From the records below, output exactly the lines running from the line containing "Calculated properties" through the line containing "Ta2Si (I4/mcm), 0.2", and no others.
-------
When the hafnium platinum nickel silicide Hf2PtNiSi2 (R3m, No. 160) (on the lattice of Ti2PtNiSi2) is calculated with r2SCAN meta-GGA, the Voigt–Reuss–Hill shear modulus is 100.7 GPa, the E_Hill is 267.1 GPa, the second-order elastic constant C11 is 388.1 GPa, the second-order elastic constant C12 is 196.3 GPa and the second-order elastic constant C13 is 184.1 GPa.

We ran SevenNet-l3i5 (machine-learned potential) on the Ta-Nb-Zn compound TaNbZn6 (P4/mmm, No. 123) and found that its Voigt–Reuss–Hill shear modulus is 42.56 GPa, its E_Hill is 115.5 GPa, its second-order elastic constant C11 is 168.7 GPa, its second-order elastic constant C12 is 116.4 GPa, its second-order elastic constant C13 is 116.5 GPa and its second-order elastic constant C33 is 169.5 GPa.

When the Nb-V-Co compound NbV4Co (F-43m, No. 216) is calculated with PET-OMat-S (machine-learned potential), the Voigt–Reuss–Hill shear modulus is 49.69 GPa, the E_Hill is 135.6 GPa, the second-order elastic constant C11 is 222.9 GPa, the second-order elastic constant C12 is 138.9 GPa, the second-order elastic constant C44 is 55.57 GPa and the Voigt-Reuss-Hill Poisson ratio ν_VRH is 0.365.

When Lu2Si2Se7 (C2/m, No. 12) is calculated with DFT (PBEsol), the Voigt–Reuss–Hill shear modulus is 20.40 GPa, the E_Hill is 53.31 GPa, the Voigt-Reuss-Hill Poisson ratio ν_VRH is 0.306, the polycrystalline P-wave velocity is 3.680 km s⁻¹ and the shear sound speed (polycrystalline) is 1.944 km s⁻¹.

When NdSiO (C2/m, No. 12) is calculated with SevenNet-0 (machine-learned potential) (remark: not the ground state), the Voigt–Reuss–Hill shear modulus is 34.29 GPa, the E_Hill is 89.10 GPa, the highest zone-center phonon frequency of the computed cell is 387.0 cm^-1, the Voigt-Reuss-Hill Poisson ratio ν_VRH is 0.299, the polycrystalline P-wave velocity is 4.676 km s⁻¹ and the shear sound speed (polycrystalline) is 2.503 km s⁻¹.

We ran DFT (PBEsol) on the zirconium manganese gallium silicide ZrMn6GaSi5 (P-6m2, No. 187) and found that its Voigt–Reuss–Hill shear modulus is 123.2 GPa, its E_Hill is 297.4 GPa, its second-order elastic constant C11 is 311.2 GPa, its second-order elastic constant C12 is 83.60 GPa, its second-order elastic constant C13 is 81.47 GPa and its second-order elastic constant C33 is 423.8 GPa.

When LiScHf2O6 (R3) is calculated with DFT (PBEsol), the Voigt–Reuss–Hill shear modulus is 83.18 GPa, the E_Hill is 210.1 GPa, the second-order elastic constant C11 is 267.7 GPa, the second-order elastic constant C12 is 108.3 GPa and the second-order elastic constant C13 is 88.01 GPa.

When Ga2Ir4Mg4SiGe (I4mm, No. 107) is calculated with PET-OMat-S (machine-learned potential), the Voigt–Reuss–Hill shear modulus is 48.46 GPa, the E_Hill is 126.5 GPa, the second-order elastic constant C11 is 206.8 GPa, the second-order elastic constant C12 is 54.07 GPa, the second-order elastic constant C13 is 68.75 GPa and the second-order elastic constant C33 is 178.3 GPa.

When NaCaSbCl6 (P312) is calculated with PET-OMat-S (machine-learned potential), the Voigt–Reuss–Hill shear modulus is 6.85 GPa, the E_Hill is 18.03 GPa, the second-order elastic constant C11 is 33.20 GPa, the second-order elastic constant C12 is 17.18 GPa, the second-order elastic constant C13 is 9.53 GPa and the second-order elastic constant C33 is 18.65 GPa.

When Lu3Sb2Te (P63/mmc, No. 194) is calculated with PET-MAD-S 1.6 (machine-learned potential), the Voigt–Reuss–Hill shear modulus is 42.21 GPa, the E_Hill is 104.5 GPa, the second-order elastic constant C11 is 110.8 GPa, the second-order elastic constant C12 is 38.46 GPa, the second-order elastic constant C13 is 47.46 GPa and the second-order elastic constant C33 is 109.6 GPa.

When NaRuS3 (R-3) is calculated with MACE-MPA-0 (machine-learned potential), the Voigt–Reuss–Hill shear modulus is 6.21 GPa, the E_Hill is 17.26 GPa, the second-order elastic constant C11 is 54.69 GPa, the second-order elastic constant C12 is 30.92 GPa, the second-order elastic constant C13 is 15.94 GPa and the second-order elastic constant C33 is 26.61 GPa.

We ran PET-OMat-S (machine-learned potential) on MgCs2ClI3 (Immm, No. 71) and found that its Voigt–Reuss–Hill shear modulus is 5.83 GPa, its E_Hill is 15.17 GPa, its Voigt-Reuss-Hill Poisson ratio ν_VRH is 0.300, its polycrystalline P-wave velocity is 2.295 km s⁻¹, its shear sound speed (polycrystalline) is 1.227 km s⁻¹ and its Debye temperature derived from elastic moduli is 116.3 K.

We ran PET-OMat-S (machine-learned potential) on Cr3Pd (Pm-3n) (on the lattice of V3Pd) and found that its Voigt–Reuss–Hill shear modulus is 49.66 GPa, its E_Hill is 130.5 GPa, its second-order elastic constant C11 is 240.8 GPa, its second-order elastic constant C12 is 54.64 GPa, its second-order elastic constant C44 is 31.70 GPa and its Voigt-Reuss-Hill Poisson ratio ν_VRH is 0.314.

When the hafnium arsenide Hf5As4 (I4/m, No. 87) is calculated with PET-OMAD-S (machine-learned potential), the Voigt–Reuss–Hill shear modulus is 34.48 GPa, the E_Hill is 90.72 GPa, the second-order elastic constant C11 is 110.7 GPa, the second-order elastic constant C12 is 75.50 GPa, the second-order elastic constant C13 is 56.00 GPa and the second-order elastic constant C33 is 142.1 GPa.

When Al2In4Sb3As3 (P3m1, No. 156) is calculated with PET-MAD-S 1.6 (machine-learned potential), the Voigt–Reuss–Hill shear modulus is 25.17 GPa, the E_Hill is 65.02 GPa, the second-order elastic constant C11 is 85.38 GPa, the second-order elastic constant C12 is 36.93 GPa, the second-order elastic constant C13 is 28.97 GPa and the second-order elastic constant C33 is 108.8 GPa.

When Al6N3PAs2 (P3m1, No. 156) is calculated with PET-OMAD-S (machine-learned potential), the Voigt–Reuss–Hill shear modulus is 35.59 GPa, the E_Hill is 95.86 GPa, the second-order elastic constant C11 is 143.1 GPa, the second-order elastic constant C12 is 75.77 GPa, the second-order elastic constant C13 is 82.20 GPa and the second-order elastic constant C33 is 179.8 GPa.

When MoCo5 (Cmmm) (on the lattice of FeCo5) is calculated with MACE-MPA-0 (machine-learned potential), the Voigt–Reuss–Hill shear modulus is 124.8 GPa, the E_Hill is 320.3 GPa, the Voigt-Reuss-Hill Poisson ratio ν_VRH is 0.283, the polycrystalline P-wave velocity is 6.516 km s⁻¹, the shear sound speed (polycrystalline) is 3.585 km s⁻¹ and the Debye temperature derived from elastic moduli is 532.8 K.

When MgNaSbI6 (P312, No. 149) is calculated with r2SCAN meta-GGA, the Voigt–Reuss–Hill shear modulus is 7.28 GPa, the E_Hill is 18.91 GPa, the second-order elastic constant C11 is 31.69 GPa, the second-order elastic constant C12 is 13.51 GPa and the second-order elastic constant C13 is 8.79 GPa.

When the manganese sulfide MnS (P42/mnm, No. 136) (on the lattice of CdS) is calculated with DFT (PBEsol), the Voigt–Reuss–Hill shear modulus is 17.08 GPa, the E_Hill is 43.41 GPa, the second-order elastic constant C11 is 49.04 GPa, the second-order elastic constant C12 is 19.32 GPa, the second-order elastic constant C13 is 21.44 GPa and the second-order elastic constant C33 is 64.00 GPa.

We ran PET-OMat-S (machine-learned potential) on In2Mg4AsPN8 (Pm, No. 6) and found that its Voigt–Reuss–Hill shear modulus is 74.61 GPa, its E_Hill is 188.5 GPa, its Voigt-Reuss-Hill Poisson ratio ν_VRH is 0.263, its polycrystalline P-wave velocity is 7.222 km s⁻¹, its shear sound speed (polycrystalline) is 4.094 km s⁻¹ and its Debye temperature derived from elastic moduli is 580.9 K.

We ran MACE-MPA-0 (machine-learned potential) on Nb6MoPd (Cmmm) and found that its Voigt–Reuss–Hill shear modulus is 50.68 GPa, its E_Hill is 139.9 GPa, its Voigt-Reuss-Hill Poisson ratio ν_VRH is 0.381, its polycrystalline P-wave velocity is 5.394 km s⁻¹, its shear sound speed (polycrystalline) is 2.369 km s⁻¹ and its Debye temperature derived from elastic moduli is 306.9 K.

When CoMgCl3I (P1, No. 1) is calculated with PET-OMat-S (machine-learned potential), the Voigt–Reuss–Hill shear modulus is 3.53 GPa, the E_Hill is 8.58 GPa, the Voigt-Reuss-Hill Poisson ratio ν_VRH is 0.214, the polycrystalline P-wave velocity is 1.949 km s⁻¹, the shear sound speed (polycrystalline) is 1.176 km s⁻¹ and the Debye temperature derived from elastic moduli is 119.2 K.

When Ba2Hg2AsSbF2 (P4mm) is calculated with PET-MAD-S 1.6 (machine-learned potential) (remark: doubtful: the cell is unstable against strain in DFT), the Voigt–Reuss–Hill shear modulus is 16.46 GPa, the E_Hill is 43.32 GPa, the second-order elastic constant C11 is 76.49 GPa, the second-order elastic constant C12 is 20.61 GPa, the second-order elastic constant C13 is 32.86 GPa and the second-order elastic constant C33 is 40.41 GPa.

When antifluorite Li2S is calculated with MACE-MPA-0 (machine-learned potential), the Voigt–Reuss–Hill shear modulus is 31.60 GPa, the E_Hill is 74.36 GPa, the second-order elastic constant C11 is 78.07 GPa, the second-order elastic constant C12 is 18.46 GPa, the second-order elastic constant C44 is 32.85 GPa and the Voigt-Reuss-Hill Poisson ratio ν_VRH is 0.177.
-------
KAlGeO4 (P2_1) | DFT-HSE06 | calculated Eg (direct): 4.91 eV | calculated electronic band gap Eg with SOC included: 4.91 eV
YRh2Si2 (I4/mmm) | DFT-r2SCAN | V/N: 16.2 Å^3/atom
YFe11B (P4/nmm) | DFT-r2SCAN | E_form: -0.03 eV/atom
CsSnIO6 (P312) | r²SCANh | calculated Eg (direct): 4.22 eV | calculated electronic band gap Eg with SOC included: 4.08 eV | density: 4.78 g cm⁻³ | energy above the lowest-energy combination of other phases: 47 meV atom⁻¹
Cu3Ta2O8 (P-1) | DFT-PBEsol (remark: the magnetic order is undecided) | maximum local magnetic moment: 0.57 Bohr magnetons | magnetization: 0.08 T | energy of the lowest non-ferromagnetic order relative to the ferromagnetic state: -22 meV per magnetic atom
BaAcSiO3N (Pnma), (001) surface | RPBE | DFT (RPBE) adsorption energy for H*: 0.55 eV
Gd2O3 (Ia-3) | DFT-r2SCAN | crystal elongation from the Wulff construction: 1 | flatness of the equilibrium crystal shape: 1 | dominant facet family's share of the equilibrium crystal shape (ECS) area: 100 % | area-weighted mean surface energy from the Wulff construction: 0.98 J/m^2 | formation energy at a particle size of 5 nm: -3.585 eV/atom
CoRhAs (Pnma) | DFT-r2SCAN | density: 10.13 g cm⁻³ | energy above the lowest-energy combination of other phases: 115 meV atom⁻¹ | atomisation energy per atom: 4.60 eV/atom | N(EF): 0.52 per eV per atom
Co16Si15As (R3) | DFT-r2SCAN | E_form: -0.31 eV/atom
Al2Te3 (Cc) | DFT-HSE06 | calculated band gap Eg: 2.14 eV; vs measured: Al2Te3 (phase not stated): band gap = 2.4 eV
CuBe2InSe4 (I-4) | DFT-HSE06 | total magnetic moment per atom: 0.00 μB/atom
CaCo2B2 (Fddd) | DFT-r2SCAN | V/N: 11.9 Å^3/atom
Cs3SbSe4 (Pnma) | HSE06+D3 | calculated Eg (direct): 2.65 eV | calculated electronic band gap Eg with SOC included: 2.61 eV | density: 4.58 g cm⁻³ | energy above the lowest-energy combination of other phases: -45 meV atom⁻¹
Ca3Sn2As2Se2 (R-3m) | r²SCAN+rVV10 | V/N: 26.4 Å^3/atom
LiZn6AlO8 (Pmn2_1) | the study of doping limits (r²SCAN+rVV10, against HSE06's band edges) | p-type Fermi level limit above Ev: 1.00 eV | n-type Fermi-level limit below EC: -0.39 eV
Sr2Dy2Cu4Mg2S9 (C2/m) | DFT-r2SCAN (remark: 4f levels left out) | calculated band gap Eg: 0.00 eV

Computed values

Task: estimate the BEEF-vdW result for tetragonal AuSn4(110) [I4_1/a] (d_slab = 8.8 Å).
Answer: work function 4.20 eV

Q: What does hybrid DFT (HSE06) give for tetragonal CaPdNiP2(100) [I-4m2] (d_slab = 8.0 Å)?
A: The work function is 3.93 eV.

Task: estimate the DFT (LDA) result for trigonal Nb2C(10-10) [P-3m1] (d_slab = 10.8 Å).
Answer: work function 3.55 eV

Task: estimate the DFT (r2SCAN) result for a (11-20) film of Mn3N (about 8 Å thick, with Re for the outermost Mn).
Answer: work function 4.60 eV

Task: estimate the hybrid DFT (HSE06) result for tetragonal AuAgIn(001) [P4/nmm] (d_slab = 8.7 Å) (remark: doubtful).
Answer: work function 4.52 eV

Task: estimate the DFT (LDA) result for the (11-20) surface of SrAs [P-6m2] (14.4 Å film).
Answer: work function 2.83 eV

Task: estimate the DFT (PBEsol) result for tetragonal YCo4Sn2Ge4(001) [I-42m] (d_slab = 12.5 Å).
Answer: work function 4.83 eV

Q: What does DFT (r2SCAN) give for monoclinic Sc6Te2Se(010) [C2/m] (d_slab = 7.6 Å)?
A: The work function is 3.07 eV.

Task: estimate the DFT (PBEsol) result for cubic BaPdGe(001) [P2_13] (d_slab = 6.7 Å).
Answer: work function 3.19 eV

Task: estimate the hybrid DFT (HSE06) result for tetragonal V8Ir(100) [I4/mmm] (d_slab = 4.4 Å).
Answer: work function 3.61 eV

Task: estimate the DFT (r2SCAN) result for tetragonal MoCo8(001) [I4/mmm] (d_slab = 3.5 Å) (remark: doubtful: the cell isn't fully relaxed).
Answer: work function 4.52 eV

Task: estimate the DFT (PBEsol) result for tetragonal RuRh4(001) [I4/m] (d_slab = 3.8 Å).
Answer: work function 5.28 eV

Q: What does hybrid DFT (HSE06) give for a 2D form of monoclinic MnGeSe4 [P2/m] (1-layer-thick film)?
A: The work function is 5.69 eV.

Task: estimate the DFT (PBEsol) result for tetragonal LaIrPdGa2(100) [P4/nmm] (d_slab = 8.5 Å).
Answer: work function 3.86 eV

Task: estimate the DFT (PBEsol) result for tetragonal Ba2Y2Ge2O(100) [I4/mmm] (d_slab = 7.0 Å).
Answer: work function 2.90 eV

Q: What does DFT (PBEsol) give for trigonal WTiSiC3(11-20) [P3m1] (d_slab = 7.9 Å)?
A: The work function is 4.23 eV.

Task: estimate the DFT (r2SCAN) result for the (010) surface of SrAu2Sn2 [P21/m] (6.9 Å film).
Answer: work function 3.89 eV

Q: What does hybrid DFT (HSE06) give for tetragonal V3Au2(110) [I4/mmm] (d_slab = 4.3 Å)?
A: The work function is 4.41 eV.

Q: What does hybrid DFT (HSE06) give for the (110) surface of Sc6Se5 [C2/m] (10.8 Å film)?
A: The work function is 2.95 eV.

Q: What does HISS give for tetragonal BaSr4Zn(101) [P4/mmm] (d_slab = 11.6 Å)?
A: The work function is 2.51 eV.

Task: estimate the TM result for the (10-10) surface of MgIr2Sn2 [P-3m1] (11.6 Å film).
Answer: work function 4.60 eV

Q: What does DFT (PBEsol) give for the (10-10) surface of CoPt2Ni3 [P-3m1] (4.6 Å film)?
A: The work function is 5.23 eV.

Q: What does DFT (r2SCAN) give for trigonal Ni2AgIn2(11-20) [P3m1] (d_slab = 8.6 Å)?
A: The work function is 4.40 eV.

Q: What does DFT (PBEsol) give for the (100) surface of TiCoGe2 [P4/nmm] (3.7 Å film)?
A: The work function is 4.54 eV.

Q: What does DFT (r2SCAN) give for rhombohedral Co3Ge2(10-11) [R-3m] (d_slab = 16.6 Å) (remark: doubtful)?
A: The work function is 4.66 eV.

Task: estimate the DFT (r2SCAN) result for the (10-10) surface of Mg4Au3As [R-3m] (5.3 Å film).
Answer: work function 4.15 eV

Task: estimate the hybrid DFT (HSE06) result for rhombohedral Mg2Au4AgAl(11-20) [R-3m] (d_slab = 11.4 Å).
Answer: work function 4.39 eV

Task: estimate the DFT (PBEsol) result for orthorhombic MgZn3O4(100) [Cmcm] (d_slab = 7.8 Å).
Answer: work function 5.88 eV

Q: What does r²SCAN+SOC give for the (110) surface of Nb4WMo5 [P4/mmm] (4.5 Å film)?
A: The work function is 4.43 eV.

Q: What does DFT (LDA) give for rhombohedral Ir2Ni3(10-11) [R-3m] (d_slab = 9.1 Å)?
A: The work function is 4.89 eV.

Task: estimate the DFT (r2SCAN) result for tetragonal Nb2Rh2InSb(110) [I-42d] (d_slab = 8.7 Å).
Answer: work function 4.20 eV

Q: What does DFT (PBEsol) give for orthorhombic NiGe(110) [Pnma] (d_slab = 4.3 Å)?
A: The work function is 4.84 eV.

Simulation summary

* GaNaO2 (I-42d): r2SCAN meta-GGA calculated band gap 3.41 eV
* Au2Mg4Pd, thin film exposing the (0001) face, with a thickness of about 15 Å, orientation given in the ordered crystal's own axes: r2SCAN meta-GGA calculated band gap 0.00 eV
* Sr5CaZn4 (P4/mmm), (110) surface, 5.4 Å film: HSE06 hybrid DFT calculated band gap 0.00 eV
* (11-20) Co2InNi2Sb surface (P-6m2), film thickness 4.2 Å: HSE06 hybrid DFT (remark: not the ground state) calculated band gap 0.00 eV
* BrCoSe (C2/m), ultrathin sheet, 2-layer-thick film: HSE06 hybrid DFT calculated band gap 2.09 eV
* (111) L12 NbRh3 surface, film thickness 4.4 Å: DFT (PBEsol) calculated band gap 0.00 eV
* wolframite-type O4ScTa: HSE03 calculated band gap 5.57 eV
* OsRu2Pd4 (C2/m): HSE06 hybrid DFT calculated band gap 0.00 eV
-------
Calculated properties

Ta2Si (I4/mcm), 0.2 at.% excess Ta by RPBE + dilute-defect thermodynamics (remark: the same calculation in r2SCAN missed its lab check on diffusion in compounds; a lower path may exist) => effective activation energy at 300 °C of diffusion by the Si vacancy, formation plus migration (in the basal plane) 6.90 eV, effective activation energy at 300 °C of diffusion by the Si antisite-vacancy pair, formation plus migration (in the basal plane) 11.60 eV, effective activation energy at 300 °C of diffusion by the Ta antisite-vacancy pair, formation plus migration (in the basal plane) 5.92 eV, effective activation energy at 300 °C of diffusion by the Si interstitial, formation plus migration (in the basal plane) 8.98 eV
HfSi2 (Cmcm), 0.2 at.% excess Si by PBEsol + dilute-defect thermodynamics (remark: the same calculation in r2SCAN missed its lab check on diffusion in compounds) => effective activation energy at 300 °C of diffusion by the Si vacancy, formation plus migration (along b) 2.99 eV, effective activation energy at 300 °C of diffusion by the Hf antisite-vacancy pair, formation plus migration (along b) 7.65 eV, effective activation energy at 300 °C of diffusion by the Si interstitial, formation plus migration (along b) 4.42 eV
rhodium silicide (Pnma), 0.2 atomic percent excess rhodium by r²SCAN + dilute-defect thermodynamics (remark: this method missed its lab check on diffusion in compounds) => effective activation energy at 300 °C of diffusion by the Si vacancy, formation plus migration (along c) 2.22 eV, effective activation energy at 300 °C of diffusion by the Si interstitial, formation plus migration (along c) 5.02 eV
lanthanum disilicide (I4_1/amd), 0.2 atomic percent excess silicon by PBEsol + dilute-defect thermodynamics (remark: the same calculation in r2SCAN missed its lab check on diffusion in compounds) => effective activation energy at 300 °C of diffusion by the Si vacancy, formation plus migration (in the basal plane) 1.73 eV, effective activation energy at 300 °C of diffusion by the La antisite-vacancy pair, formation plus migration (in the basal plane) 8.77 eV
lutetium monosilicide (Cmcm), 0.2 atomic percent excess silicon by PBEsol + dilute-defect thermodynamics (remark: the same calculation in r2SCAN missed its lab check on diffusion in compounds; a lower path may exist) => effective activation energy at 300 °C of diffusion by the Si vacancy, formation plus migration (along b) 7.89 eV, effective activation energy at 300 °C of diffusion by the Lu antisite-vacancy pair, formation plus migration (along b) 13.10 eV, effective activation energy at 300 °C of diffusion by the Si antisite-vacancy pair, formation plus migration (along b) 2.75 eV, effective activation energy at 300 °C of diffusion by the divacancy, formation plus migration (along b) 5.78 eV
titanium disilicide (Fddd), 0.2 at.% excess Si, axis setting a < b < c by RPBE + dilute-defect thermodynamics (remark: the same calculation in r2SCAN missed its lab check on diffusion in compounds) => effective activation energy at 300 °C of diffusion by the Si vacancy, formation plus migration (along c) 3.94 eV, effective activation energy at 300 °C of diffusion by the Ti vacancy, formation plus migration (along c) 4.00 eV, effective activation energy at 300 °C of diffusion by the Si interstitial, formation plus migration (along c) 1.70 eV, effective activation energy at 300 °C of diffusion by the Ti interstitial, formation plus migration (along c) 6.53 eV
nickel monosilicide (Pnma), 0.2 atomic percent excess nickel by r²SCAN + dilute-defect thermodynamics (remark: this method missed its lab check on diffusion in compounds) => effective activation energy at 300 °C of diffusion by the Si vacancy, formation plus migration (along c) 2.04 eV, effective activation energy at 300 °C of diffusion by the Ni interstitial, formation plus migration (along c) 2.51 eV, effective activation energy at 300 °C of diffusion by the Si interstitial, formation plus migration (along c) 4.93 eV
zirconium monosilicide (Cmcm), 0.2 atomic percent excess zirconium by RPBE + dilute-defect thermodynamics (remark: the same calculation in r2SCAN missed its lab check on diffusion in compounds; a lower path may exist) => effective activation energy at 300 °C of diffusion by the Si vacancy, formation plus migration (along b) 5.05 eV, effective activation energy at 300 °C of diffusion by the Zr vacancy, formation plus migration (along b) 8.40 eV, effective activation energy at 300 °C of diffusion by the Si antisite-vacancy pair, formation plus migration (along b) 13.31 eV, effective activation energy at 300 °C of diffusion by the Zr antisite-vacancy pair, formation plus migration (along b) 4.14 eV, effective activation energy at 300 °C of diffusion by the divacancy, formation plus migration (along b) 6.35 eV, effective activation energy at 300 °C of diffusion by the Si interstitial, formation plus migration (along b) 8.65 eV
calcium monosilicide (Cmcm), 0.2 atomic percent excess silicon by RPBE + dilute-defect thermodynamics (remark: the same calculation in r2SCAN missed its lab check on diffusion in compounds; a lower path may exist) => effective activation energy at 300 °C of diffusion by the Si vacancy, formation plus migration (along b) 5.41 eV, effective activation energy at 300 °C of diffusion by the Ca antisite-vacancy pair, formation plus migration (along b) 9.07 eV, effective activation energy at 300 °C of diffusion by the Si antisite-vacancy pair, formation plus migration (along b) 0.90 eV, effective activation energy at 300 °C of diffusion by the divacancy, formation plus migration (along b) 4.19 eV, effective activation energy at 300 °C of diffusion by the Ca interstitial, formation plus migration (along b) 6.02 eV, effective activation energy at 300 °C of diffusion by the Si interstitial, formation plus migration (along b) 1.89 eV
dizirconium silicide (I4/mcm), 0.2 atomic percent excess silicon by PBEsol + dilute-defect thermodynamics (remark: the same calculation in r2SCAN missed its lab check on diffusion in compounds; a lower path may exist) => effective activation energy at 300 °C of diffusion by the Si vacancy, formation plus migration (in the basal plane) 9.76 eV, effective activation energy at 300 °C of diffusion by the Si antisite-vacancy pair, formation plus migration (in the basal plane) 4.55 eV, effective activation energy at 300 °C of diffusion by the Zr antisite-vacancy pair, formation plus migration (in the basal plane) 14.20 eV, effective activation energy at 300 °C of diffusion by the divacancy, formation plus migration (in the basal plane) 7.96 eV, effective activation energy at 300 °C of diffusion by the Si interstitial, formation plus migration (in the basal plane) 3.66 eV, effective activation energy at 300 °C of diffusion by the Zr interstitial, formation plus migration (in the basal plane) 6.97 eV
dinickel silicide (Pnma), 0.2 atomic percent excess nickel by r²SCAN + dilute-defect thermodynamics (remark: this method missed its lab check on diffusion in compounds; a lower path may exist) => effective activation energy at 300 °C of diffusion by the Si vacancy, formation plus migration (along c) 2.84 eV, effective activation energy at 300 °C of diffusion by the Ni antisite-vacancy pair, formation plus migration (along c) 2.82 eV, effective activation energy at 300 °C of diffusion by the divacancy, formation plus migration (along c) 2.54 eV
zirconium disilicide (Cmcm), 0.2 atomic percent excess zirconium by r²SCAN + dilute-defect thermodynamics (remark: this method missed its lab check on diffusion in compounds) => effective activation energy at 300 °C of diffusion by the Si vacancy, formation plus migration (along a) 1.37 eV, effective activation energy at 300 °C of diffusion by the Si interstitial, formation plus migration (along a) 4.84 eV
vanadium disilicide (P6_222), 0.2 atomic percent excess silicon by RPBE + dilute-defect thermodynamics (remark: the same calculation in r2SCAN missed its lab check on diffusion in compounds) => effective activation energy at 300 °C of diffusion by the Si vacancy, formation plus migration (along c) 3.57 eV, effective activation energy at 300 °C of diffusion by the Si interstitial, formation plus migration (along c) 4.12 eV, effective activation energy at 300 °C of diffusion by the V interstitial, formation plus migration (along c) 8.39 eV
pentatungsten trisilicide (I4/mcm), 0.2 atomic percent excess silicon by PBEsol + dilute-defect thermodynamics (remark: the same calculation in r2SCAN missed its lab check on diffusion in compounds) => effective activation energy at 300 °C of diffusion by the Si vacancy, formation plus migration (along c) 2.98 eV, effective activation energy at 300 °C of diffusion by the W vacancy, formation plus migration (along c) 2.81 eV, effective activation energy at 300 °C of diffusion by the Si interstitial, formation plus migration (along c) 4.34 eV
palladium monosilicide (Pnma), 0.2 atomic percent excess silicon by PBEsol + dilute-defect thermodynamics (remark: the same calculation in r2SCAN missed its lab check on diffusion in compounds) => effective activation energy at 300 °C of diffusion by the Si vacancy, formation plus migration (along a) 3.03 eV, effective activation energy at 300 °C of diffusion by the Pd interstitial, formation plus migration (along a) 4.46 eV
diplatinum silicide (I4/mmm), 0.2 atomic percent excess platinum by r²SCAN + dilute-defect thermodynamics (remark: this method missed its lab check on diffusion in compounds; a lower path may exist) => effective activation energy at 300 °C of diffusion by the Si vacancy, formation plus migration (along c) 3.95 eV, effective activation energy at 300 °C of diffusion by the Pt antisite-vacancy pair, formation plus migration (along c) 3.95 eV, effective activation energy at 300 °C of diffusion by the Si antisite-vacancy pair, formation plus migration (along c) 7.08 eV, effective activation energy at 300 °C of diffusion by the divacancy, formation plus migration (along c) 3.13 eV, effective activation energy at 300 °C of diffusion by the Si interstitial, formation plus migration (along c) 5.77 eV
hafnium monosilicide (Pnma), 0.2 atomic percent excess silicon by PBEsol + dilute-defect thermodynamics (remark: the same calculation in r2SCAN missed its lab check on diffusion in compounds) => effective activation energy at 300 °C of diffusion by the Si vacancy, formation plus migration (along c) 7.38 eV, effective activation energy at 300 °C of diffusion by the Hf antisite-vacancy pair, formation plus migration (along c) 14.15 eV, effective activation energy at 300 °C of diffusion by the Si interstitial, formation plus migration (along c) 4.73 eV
-------
# Answer to the problem
Calculated properties

Ta2Si (I4/mcm), 0.2 at.% excess Ta by RPBE + dilute-defect thermodynamics (remark: the same calculation in r2SCAN missed its lab check on diffusion in compounds; a lower path may exist) => effective activation energy at 300 °C of diffusion by the Si vacancy, formation plus migration (in the basal plane) 6.90 eV, effective activation energy at 300 °C of diffusion by the Si antisite-vacancy pair, formation plus migration (in the basal plane) 11.60 eV, effective activation energy at 300 °C of diffusion by the Ta antisite-vacancy pair, formation plus migration (in the basal plane) 5.92 eV, effective activation energy at 300 °C of diffusion by the Si interstitial, formation plus migration (in the basal plane) 8.98 eV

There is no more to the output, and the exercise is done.